Task directions: What you return must be an exact copy of the lines in the listing below between the line holding "GaN) 0.84 eV" and the line holding "GaN) 1.68 eV", inclusive, and nothing more.

Available data:
↓↓↓

# Output of a DFT surrogate for possibly hypothetical materials

[ML-HSE06 + SOC] In0.4375Ga0.5625As/AlSb on InAs0.875P0.125(001) (remark: this method failed a lab check): E_c(second layer) - E_c(first layer) = 1.22 eV
[ML-HSE06] CuSeP (space group R3m, rhombohedral): predicted band gap = 0.05 eV
[ML-r2SCAN with hybrid band edges] a-Ti0.9Ta0.1O2.05/GaSb interface (remark: a learned potential made the glass; this method failed a lab check): electron injection barrier = 0.80 eV
[an ML model of the study of a defect (r2SCAN, against HSE06's band edges)] CuO (space group Fm-3m), interstitial B (remark: further charges may be stable): ΔE_f of the defect at midgap under optimal growth conditions for its formation = 3.64 eV
[ML-r2SCAN+rVV10] BiSc4Te3 (bismuth scandium telluride) (space group R-3m, rhombohedral): shear modulus = 35.8 GPa
[an ML model of a dielectric-dependent hybrid + SOC] β-Al1.25Ga0.75O3/β-Al1.5Ga0.5O3, pseudomorphic on β-Al0.5In0.25Ga1.25O3(−201) (remark: this method failed a lab check): E_v(first layer) - E_v(second layer) = 0.09 eV
[ML-r2SCAN] Ta8C6N3 (space group P-31m, trigonal), neutral point defect v_N, in the nitrogen-rich limit: defect formation energy = 1.82 eV
[ML-r2SCAN] CsZn(AlF4)3 (space group R-3, rhombohedral): E_form = -3.61 eV atom⁻¹
[ML-r2SCAN+rVV10] ZnYInTe3 (zinc yttrium indium telluride) (space group Cmcm, orthorhombic): incompressibility = 26.7 GPa
[ML-r2SCAN+rVV10] Ti10In3Sb3 (titanium indium antimonide) (space group P-62m, hexagonal), (10-12) surface: work function = 4.21 eV
[ML-r2SCAN+rVV10] RhSI2Br (space group P3112, trigonal): CBM effective mass = 1.12 m0
[ML-r2SCAN+D4] Cr2TeSe3I4 (space group P1, triclinic): incompressibility = 15.3 GPa
[ML-r2SCAN] Hf-Ti-Pd compound Hf2Ti3Pd4 (space group Pnma, orthorhombic), (021) surface: work function = 3.94 eV
[ML-r2SCAN with HSE06 band edges] ZnInRuO4 (zinc indium ruthenium oxide) (space group R3m, rhombohedral), point defect Ir_Ru, at the allowed chemical potentials that minimize its formation energy (remark: further charges may be stable): E_form (E_F at midgap) = -0.06 eV
[ML-r2SCAN+rVV10 with HSE06 band edges] SnO2(100) covered by InGaZnO4(11-20): E_v(film) - E_v(substrate) = 0.89 eV
[ML-r2SCAN+rVV10] a-Al0.7Hf0.18Ti0.12Ox (remark: a learned potential made the glass): formation energy = -3.34 eV atom⁻¹
[ML-r2SCAN] Li2Sr2TeO6 (space group C2/m, monoclinic) (remark: without LO-TO splitting): maximum zone-center phonon frequency (no LO-TO splitting) = 711 1/cm
[ML-r2SCAN] BaNb2O6 (space group Pna21), (011) surface: surface energy γ = 0.94 J m-2
[ML-r2SCAN+rVV10] amorphous Si89Ca11 oxynitride with 18% N (remark: a learned potential made the glass): formation energy = -2.61 eV atom⁻¹
[ML-r2SCAN+rVV10] NiAl(110)/CaMoO4(001) stack (remark: this method failed a lab check): separation work = 0.68 J m-2
[ML-r2SCAN] In-Ga compound In8Ga (space group I4/mmm, tetragonal), neutral point defect v_Ga, in the gallium-rich limit: defect formation energy = 0.01 eV
[ML-r2SCAN] H2ZnAl2(CN2)5 (space group C222): electronic contribution to the dielectric constant from r2SCAN = 2.82
[an ML model of a dielectric-dependent hybrid + SOC] LaSc0.25In0.75O3/AgSbO3 on PbZr0.25Ti0.75O3(001) (remark: this method failed a lab check): E_c(second layer) - E_c(first layer) = -3.98 eV
[ML-r2SCAN+rVV10 with HSE06 band edges] Ta2AlC(0001)/SnF4(001) interface (remark: this method failed a lab check): Φ_Bn = 0.02 eV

| Formula | Space group | Functional | Static dielectric constant κ |
|---|---|---|---|
| MgZn$_3$Si$_4$P$_8$ | Cc, monoclinic | ML-HSEsol | 10.4 |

* amorphous Pr0.7Zr0.3O1.65 on a GaN substrate: ML-r²SCAN with hybrid band edges (remark: a learned potential made the glass; this method failed a lab check; 4f levels left out) conduction band offset ΔEc (positive if lower in GaN) 1.60 eV
* amorphous La0.7B0.3O1.29N0.14 on a 4H-SiC substrate: ML-r²SCAN with hybrid band edges (remark: a learned potential made the glass; this method failed a lab check) conduction band offset ΔEc (positive if lower in 4H-SiC) 0.62 eV
* amorphous La0.7Al0.3O1.5 on a 3C-SiC substrate: ML-r²SCAN with hybrid band edges (remark: a learned potential made the glass; this method failed a lab check) conduction band offset ΔEc (positive if lower in 3C-SiC) 3.05 eV
* amorphous Hf0.7Sr0.3O1.24N0.31 on a GaN substrate: ML-r²SCAN with hybrid band edges (remark: a learned potential made the glass; this method failed a lab check) conduction band offset ΔEc (positive if lower in GaN) 1.66 eV
* amorphous ZrO2 on a ML WS2 substrate: ML-r²SCAN with hybrid band edges (remark: a learned potential made the glass; this method failed a lab check) conduction band offset ΔEc (positive if lower in WS2) 1.41 eV
* amorphous Si2Nd2O7 on a GaN substrate: ML-r²SCAN with hybrid band edges (remark: a learned potential made the glass; this method failed a lab check; 4f levels left out) conduction band offset ΔEc (positive if lower in GaN) 2.69 eV
* amorphous Lu0.9La0.1O0.91N0.39 on a GaN substrate: ML-r²SCAN with hybrid band edges (remark: a learned potential made the glass; this method failed a lab check) conduction band offset ΔEc (positive if lower in GaN) 0.84 eV
* amorphous Hf0.6Si0.4O2 on GaSb: ML-r²SCAN with hybrid band edges (remark: a learned potential made the glass; this method failed a lab check) conduction band offset ΔEc (positive if lower in GaSb) 2.86 eV
* amorphous GeBeO3 on a GaN substrate: ML-r²SCAN with hybrid band edges (remark: a learned potential made the glass; this method failed a lab check) conduction band offset ΔEc (positive if lower in GaN) 1.68 eV
* amorphous Ta0.9In0.1O2.4 on 4H-SiC: ML-r²SCAN with hybrid band edges (remark: a learned potential made the glass; this method failed a lab check) conduction band offset ΔEc (positive if lower in 4H-SiC) 0.28 eV
* amorphous B0.5Er0.5O0.91N0.39 on a ML MoS2 substrate: ML-r²SCAN with hybrid band edges (remark: a learned potential made the glass; this method failed a lab check; 4f levels left out) conduction band offset ΔEc (positive if lower in MoS2) 2.91 eV
* amorphous ZrxSi1−xO2 (x = 0.7) on an InGaP2 substrate: ML-r²SCAN with hybrid band edges (remark: a learned potential made the glass; this method failed a lab check) conduction band offset ΔEc (positive if lower in InGaP2) 1.97 eV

CsPOS2 in Pnna, #52 | ML-r²SCAN+rVV10 | cohesive energy 4.04 eV atom⁻¹
RbNaAgSb in P21/m | ML-r²SCAN + SOC | r²SCAN energy gap with spin-orbit interaction 1.08 eV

EuBr2·6H2O (#150) by ML-HSE → ε∞ 2.5
BaAlF5 (P212121) by ML-r²SCAN → ε_elec from r2SCAN 2.2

↑↑↑

Exercise response:
* amorphous Lu0.9La0.1O0.91N0.39 on a GaN substrate: ML-r²SCAN with hybrid band edges (remark: a learned potential made the glass; this method failed a lab check) conduction band offset ΔEc (positive if lower in GaN) 0.84 eV
* amorphous Hf0.6Si0.4O2 on GaSb: ML-r²SCAN with hybrid band edges (remark: a learned potential made the glass; this method failed a lab check) conduction band offset ΔEc (positive if lower in GaSb) 2.86 eV
* amorphous GeBeO3 on a GaN substrate: ML-r²SCAN with hybrid band edges (remark: a learned potential made the glass; this method failed a lab check) conduction band offset ΔEc (positive if lower in GaN) 1.68 eV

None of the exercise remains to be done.